Task objective: Of all the lines in the entries below, give again exactly those starting at the line containing "A (116) slab" and ending at the line containing "Pd 1.503 17.879 8.88", both ends included, and no others.

START Material for this task

Relaxed surfaces of BaSrPd3P3 (Immm)

Miller indices refer to the conventional cell with roughly a = 4.3 Å, b = 4.3 Å, c = 35.1 Å. A slab's termination, or an adsorbate's site, needn't be the most stable one. Unless it was free, the lattice is the bulk crystal's, which may come from another functional.

A (116) slab (8 Ba, 24 P, 24 Pd and 8 Sr atoms), relaxed in RPBE:
64
Lattice="6.1538 0 0 -0.2033 19.8627 0 0 0 25.4777" pbc="T T F"
P 1.53 9.576 7.95
Ba 3.185 0.888 8.157
P -0.088 19.543 8.252
P 1.52 3.911 8.42
Sr 4.527 10.592 8.388
Pd 2.747 13.603 8.409
Ba -0.12 14.873 8.642
Sr 4.608 4.863 8.852
P 1.438 11.627 8.858
Pd 1.503 17.879 8.88
Pd 4.5 17.86 8.851
Pd 0.082 2.002 9.003
Pd 2.891 7.793 8.969
Pd 0.153 7.856 8.988
P 3.003 15.877 9.349
P 1.546 5.823 9.517
P 4.6 8.2 10.584
Pd -0.027 12.15 10.733
P 3.032 18.227 10.78
P 4.669 2.418 10.931
Sr 1.541 9.332 11.316
Pd -0.008 6.251 11.365
Pd 1.497 16.297 11.387
Pd 4.591 16.307 11.4
Ba -0.068 19.334 11.402
Pd 3.175 6.319 11.456
Ba 3.058 13.279 11.465
Sr 1.6 3.368 11.562
P 4.624 10.281 11.605
Pd 3.175 0.618 11.824
P -0.03 14.394 12.021
P 4.683 4.407 12.068
P 1.675 6.881 13.409
P 0.03 16.756 13.457
Pd 3.182 10.669 13.653
P 1.733 1.007 13.873
Sr 4.757 7.919 13.915
Pd 3.182 4.968 14.022
Ba 3.096 17.871 14.013
Pd 0.212 5.036 14.113
Ba 0.068 11.816 14.075
Pd 1.563 14.843 14.078
Pd 4.656 14.853 14.091
Sr 4.816 1.955 14.162
P 1.688 8.869 14.547
P 3.121 12.923 14.697
Pd 0.027 19 14.745
P 1.757 3.087 14.894
P 4.812 5.464 15.961
P 3.151 15.273 16.129
Pd 0.051 3.432 16.49
Pd 3.466 3.494 16.508
Pd 0.121 9.285 16.474
Sr 1.749 6.425 16.626
Pd 1.654 13.29 16.627
Pd 4.65 13.271 16.597
P 4.716 19.523 16.62
Ba 0.12 16.277 16.835
Sr 1.83 0.695 17.09
P 4.838 7.376 17.058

END Material for this task

Written response:
A (116) slab (8 Ba, 24 P, 24 Pd and 8 Sr atoms), relaxed in RPBE:
64
Lattice="6.1538 0 0 -0.2033 19.8627 0 0 0 25.4777" pbc="T T F"
P 1.53 9.576 7.95
Ba 3.185 0.888 8.157
P -0.088 19.543 8.252
P 1.52 3.911 8.42
Sr 4.527 10.592 8.388
Pd 2.747 13.603 8.409
Ba -0.12 14.873 8.642
Sr 4.608 4.863 8.852
P 1.438 11.627 8.858
Pd 1.503 17.879 8.88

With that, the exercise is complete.